▸ TASK STATEMENT:
Write out all of the data exactly as it appears.
*** Opening DATASET SECTION ***
an adlayer of atomic Al on Al-terminated NiAl(100) (1.0 nm² cell) was studied in r2SCAN+rVV10//rev-vdW-DF2 (remark: not checked against measurements; lies above a mixture of thinner and denser layers in rev-vdW-DF2), where its mean formation energy per adsorbate under Al-rich conditions (μ_Al of the bulk solid) at 10.0 nm⁻² equals -0.13 eV.

NH on Ru(10-15) (1.35 nm² cell) was studied in r2SCAN+rVV10//rev-vdW-DF2, where its E_f per adsorbate at 0.7 nm⁻² (average, referenced to NH3(g) and H2(g)) equals -0.70 eV, its E_f per adsorbate at 3.0 nm⁻² (average, referenced to NH3(g) and H2(g)) equals -0.68 eV, its E_f per adsorbate at 5.9 nm⁻² (average, referenced to NH3(g) and H2(g)) equals -0.54 eV, its E_f per adsorbate at 8.9 nm⁻² (average, referenced to NH3(g) and H2(g)) equals -0.35 eV, its E_f per adsorbate at 11.8 nm⁻² (average, referenced to NH3(g) and H2(g)) equals -0.14 eV and its E_f per adsorbate at 14.8 nm⁻² (average, referenced to NH3(g) and H2(g)) equals 0.09 eV.

the SiH3-covered Si-terminated HfSi(210) surface (cell axes b < c < a) (1.07 nm² cell) was studied in RPBE//rev-vdW-DF2 (remark: not checked against measurements), where its E_f per adsorbate at 0.9 nm⁻² (average, referenced to SiH4(g) and H2(g)) equals -0.44 eV, its E_f per adsorbate at 1.9 nm⁻² (average, referenced to SiH4(g) and H2(g)) equals -0.44 eV, its E_f per adsorbate at 2.8 nm⁻² (average, referenced to SiH4(g) and H2(g)) equals -0.42 eV, its E_f per adsorbate at 3.7 nm⁻² (average, referenced to SiH4(g) and H2(g)) equals -0.42 eV, its E_f per adsorbate at 4.7 nm⁻² (average, referenced to SiH4(g) and H2(g)) equals -0.30 eV and its E_f per adsorbate at 5.6 nm⁻² (average, referenced to SiH4(g) and H2(g)) equals -0.23 eV.

an adlayer of dmap on Ni/Si-terminated NiSi(010) (axes b < a < c) (1.16 nm² cell, dmap: 1-dimethylamino-2-propoxide) was studied in rev-vdW-DF2 (remark: not checked against measurements), where its ΔE_f per adsorbate at θ = 0.9 nm⁻² (ref. CH4(g), H2O(g), NH3(g), H2(g)) equals 2.33 eV, its ΔE_f per adsorbate at θ = 1.7 nm⁻² (ref. CH4(g), H2O(g), NH3(g), H2(g)) equals 2.48 eV, its ΔE_f per adsorbate at θ = 2.6 nm⁻² (ref. CH4(g), H2O(g), NH3(g), H2(g)) equals 2.73 eV, its ΔE_f per adsorbate at θ = 3.5 nm⁻² (ref. CH4(g), H2O(g), NH3(g), H2(g)) equals 3.01 eV and its ΔE_f per adsorbate at θ = 4.3 nm⁻² (ref. CH4(g), H2O(g), NH3(g), H2(g)) equals 3.47 eV.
*** Closing DATASET SECTION ***
▸ WORKED SOLUTION:
an adlayer of atomic Al on Al-terminated NiAl(100) (1.0 nm² cell) was studied in r2SCAN+rVV10//rev-vdW-DF2 (remark: not checked against measurements; lies above a mixture of thinner and denser layers in rev-vdW-DF2), where its mean formation energy per adsorbate under Al-rich conditions (μ_Al of the bulk solid) at 10.0 nm⁻² equals -0.13 eV.

NH on Ru(10-15) (1.35 nm² cell) was studied in r2SCAN+rVV10//rev-vdW-DF2, where its E_f per adsorbate at 0.7 nm⁻² (average, referenced to NH3(g) and H2(g)) equals -0.70 eV, its E_f per adsorbate at 3.0 nm⁻² (average, referenced to NH3(g) and H2(g)) equals -0.68 eV, its E_f per adsorbate at 5.9 nm⁻² (average, referenced to NH3(g) and H2(g)) equals -0.54 eV, its E_f per adsorbate at 8.9 nm⁻² (average, referenced to NH3(g) and H2(g)) equals -0.35 eV, its E_f per adsorbate at 11.8 nm⁻² (average, referenced to NH3(g) and H2(g)) equals -0.14 eV and its E_f per adsorbate at 14.8 nm⁻² (average, referenced to NH3(g) and H2(g)) equals 0.09 eV.

the SiH3-covered Si-terminated HfSi(210) surface (cell axes b < c < a) (1.07 nm² cell) was studied in RPBE//rev-vdW-DF2 (remark: not checked against measurements), where its E_f per adsorbate at 0.9 nm⁻² (average, referenced to SiH4(g) and H2(g)) equals -0.44 eV, its E_f per adsorbate at 1.9 nm⁻² (average, referenced to SiH4(g) and H2(g)) equals -0.44 eV, its E_f per adsorbate at 2.8 nm⁻² (average, referenced to SiH4(g) and H2(g)) equals -0.42 eV, its E_f per adsorbate at 3.7 nm⁻² (average, referenced to SiH4(g) and H2(g)) equals -0.42 eV, its E_f per adsorbate at 4.7 nm⁻² (average, referenced to SiH4(g) and H2(g)) equals -0.30 eV and its E_f per adsorbate at 5.6 nm⁻² (average, referenced to SiH4(g) and H2(g)) equals -0.23 eV.

an adlayer of dmap on Ni/Si-terminated NiSi(010) (axes b < a < c) (1.16 nm² cell, dmap: 1-dimethylamino-2-propoxide) was studied in rev-vdW-DF2 (remark: not checked against measurements), where its ΔE_f per adsorbate at θ = 0.9 nm⁻² (ref. CH4(g), H2O(g), NH3(g), H2(g)) equals 2.33 eV, its ΔE_f per adsorbate at θ = 1.7 nm⁻² (ref. CH4(g), H2O(g), NH3(g), H2(g)) equals 2.48 eV, its ΔE_f per adsorbate at θ = 2.6 nm⁻² (ref. CH4(g), H2O(g), NH3(g), H2(g)) equals 2.73 eV, its ΔE_f per adsorbate at θ = 3.5 nm⁻² (ref. CH4(g), H2O(g), NH3(g), H2(g)) equals 3.01 eV and its ΔE_f per adsorbate at θ = 4.3 nm⁻² (ref. CH4(g), H2O(g), NH3(g), H2(g)) equals 3.47 eV.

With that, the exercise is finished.